For the data below, give the number of lines that include the word "slab" and nothing else.

━━ DATA SUPPLIED ━━

Calculated properties

formula; space group; system; theory; result
(101̄0)-oriented Rh₃Mn₂Sb surface; P3̄m1; t_film = 11.3 Å; r2SCAN; "electronic density of states near the Fermi level (within about 0.2 eV) 0.407 states/eV per atom; spin polarisation near the Fermi level 6.51 %; max. atomic spin moment ms 4.342 Bohr magnetons"
Ga₃MgCa₄; P4/mmm; Hg at the Ga position (HgGa) (site 1 of 3), site fraction 1/12; LDA; electronic density of states near the Fermi level (within about 0.4 eV) 0.510 states/eV per atom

[HSE06 + spin-orbit coupling] triclinic C11H16N2O6Zn [P1], CB electrons (remark: The electrons are so heavy that they may hop rather than move in bands, which the calculation assumes): Seebeck coefficient (1e+18 cm⁻³ doping, 900 K) = -758 μV K⁻¹, Seebeck coefficient (1e+19 cm⁻³ doping, 900 K) = -560 μV K⁻¹, Seebeck coefficient (1e+20 cm⁻³ doping, 900 K) = -360 μV K⁻¹, Seebeck coefficient (1e+21 cm⁻³ doping, 900 K) = -151 μV K⁻¹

Computed values

| Crystal | Symmetry | Functional | Result |
|---|---|---|---|
| dipotassium magnesium dicarbonate (K<sub>2</sub>Mg(CO<sub>3</sub>)<sub>2</sub>) | No. 166 | Boltzmann equation in r2SCAN | mean lattice thermal conductivity in r2SCAN at 300 K 2.41 W/(m K); ratio of the best direction's lattice thermal conductivity to the worst's at 300 K by the Boltzmann equation in r2SCAN 1.99; lattice thermal conductivity in its worst direction at 300 K by the Boltzmann equation in r2SCAN 1.45 W/(m K); mean width of the phonons, as a share of their frequency, at 300 K by the Boltzmann equation in r2SCAN 3.9 % |
| monoclinic scandium oxide fluoride | - | r2SCAN | lattice thermal conductivity in its best direction at 300 K by the Boltzmann equation in r2SCAN 9.39 W/(m K); free path beyond which half of the heat is carried at 300 K by the Boltzmann equation in r2SCAN 10.3 nm; mean lattice thermal conductivity with one isotope of each element at 300 K by the Boltzmann equation in r2SCAN 8.01 W/(m K) |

Cr2AsSb in P-6m2, hexagonal, (11-20) surface plane, slab thickness = 5.7 Å
functional: DFT (PBE)
density of electronic states g(E) within roughly 0.2 eV on either side of the Fermi level: 0.556 states/eV per atom
spin polarization near the Fermi level: 55.47 %
maximum atom-resolved spin moment: 3.263 μB

CoB in Pnma, (010) surface, 4.6 Å film
functional: DFT (PBEsol)
remark: doubtful
density of electronic states g(E) within roughly 0.2 eV on either side of the Fermi level: 0.461 states/eV per atom

ZrTiC2 in Pmmn, orthorhombic, (010) surface plane, slab thickness = 9.0 Å
functional: r2SCAN meta-GGA
density of electronic states g(E) within roughly 0.2 eV on either side of the Fermi level: 0.140 states/eV per atom

Hf, (10-10) film, about 11 Å thick
functional: DFT (PBE)
density of electronic states g(E) within roughly 0.2 eV on either side of the Fermi level: 1.259 states/eV per atom

WCrN2 in I4mm, tetragonal
functional: AM05
density of electronic states g(E) within roughly 0.2 eV on either side of the Fermi level: 0.587 states/eV per atom
avg. Fermi velocity v_F: 3.538 10⁵ m/s

TaPtSi2 in Pmn21, orthorhombic, (100) surface plane, slab thickness = 3.5 Å
functional: DFT (PBE)
density of electronic states g(E) within roughly 0.2 eV on either side of the Fermi level: 0.838 states/eV per atom

WTiC2 in R-3m
functional: RPBE
density of electronic states g(E) within roughly 0.2 eV on either side of the Fermi level: 0.306 states/eV per atom
avg. Fermi velocity v_F: 6.068 10⁵ m/s

PdTiMoS6 in Cm, monoclinic, 2D sheet, 3-layer
functional: PBE+D3(BJ)
density of electronic states g(E) within roughly 0.2 eV on either side of the Fermi level: 0.223 states/eV per atom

━━━

(RESPONSE BOX) 3